Retype exactly the lines below, beginning with the first and ending with the line where "Ga5 0.00208 -0.00006 -0.00104" appears.
======== Dataset records
Cu10 0.00062 -0.00064 0.00034
Cu11 0.00023 0.00035 0.00094
Cu12 0.00052 0.00005 -0.00003
Ga1 -0.00090 0.00018 0.00052
Ga2 0.00276 -0.00104 -0.00175
Ga3 -0.00173 -0.00189 -0.00064
Ga4 -0.00218 0.00099 0.00118
Ga5 0.00208 -0.00006 -0.00104
Ga6 0.00026 -0.00045 -0.00011
Ga7 -0.00031 0.00065 0.00183
Ga8 0.00023 0.00230 0.00035
Ga9 -0.00004 -0.00048 -0.00037
In1 0.00058 0.00078 -0.00004
In2 -0.00020 0.00094 0.00150
In3 -0.00337 0.00181 0.00093
In4 0.00023 0.00023 -0.00114
In5 0.00087 -0.00027 -0.00086
In6 -0.00066 -0.00095 -0.00089
In7 0.00126 0.00096 0.00174
In8 -0.00097 -0.00074 -0.00031
In9 -0.00111 0.00168 -0.00125

Li9 moved by 0.00302 -0.01469 -0.00001
Li1 0.00041 -0.00136 -0.00007
Li2 0.00185 -0.00048 0.00282
Li3 -0.00386 -0.00110 0.00408
Li4 0.00138 -0.00179 -0.00144
Li5 -0.00069 -0.00136 0.00011
Li6 -0.00024 0.00417 -0.00177
Li7 -0.00060 0.00360 0.00166
Li8 -0.00006 0.00140 0.00098
Li9 0.01413 0.02985 0.00134
C1 0.03584 -0.00038 -0.01015
C2 -0.03616 -0.00108 0.00886
C3 -0.00171 0.00690 0.00423
C4 -0.00038 -0.00247 -0.00544
C5 -0.00017 0.00089 0.00158
C6 -0.00105 -0.00017 0.00081
C7 -0.00802 -0.00393 0.00434
C8 0.00309 -0.00775 -0.01134
C9 -0.00119 -0.00020 0.00094
C10 0.00221 0.00063 0.00048
C11 -0.00263 -0.01525 0.00153
C12 -0.00008 0.00368 0.00075
Na1 0.00028 -0.00018 0.00056
Na2 0.00027 0.00027 -0.00203
Na3 -0.00142 -0.00639 -0.00081
Na4 -0.00103 -0.00216 0.00066
Na5 0.00044 -0.00012 -0.00118
Na6 0.00061 0.00015 -0.00036
Na7 -0.00024 -0.00016 -0.00121
Na8 -0.00063 -0.00024 -0.00101
Na9 0.00019 -0.00027 0.00012
Cu1 -0.00012 -0.00078 -0.00133
Cu2 0.00067 -0.00135 -0.00044
Cu3 -0.00131 0.00015 -0.00068
Cu4 -0.00021 0.00059 -0.00045
Cu5 0.00011 0.00068 -0.00101
Cu6 -0.00027 -0.00107 0.00136
Cu7 0.00054 -0.00072 0.00019
Cu8 -0.00022 0.00067 0.00046
Cu9 0.00016 0.00025 -0.00049
Cu10 0.00054 -0.00037 0.00050
Cu11 0.00045 0.00000 0.00093
Cu12 -0.00075 -0.00057 0.00038
Ga1 -0.00117 0.00024 0.00077
Ga2 0.00308 -0.00056 -0.00205
Ga3 -0.00204 -0.00191 -0.00059
Ga4 -0.00173 0.00112 0.00103
Ga5 0.00191 -0.00007 -0.00089
Ga6 0.00040 -0.00046 -0.00030
Ga7 -0.00013 0.00064 0.00150
Ga8 0.00052 0.00278 -0.00024
Ga9 -0.00046 -0.00039 -0.00003
In1 0.00081 0.00084 -0.00017
In2 -0.00063 0.00033 0.00101
In3 -0.00178 -0.00287 -0.00087
In4 0.00032 0.00014 -0.00117
In5 0.00023 -0.00089 -0.00015
In6 -0.00041 -0.00087 -0.00067
In7 0.00084 0.00113 0.00173
In8 -0.00083 -0.00100 0.00011
In9 0.00093 -0.00037 0.00235

Li9 moved by -0.00187 -0.00097 0.01485
Li1 0.00056 -0.00146 -0.00024
Li2 0.00106 0.00036 0.00095
Li3 -0.00378 -0.00234 0.00157
Li4 0.00099 0.00074 -0.00023
Li5 -0.00070 -0.00168 0.00018
Li6 -0.00265 0.00137 0.01447
Li7 -0.00172 0.00190 -0.00110
Li8 0.00064 -0.00038 0.00213
Li9 0.00669 0.00555 -0.04856
C1 0.03560 0.00050 -0.01170
C2 -0.03623 -0.00024 0.00781
C3 -0.00117 0.00469 0.00535
C4 -0.00033 -0.00259 -0.00499
C5 -0.00005 0.00015 0.00044
C6 -0.00124 -0.00028 0.00018
C7 -0.00165 0.00275 0.01277
C8 0.00734 -0.00340 -0.00543
C9 -0.00054 -0.00088 -0.00101
C10 0.00217 0.00073 -0.00155
C11 -0.00826 -0.00732 0.01221
C12 0.00197 0.00349 -0.00011
Na1 0.00030 -0.00021 0.00147
Na2 0.00054 0.00050 0.00022
Na3 0.00019 -0.00019 -0.00137
Na4 -0.00072 -0.00199 -0.00029
Na5 0.00036 -0.00045 -0.00014
Na6 0.00062 0.00009 0.00047
Na7 -0.00026 0.00006 -0.00031
Na8 -0.00059 0.00152 -0.00072
Na9 0.00020 -0.00024 0.00131
Cu1 0.00000 -0.00071 -0.00148
Cu2 0.00074 -0.00088 0.00097
Cu3 -0.00129 0.00044 -0.00058
Cu4 -0.00018 0.00065 -0.00024
Cu5 0.00011 0.00076 -0.00087
Cu6 0.00005 -0.00136 0.00038
Cu7 0.00003 -0.00059 -0.00010
Cu8 -0.00020 0.00061 0.00043
Cu9 0.00027 0.00019 -0.00062
Cu10 0.00059 -0.00056 0.00057
Cu11 0.00029 0.00010 0.00107
Cu12 -0.00021 -0.00025 0.00034
Ga1 -0.00112 0.00005 0.00063
Ga2 0.00308 -0.00101 -0.00189
Ga3 -0.00200 -0.00165 -0.00090
Ga4 -0.00203 0.00097 0.00102
Ga5 0.00216 -0.00033 -0.00095
Ga6 0.00038 -0.00055 -0.00041
Ga7 -0.00030 0.00079 0.00150
Ga8 0.00033 0.00282 0.00105
Ga9 -0.00019 -0.00034 -0.00014
In1 0.00084 0.00096 -0.00008
In2 -0.00042 0.00062 0.00143
In3 -0.00576 0.00232 0.00588
In4 0.00029 0.00019 -0.00146
In5 0.00039 -0.00087 -0.00031
In6 -0.00047 -0.00092 -0.00101
In7 0.00104 0.00101 0.00171
In8 -0.00094 -0.00084 -0.00058
In9 0.00516 -0.00235 0.01067

Li9 moved by 0.00187 0.00097 -0.01485
Li1 0.00076 0.00000 -0.00070
Li2 0.00130 0.00025 0.00251
Li3 0.00239 0.00258 0.00094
================
Task output:
Cu10 0.00062 -0.00064 0.00034
Cu11 0.00023 0.00035 0.00094
Cu12 0.00052 0.00005 -0.00003
Ga1 -0.00090 0.00018 0.00052
Ga2 0.00276 -0.00104 -0.00175
Ga3 -0.00173 -0.00189 -0.00064
Ga4 -0.00218 0.00099 0.00118
Ga5 0.00208 -0.00006 -0.00104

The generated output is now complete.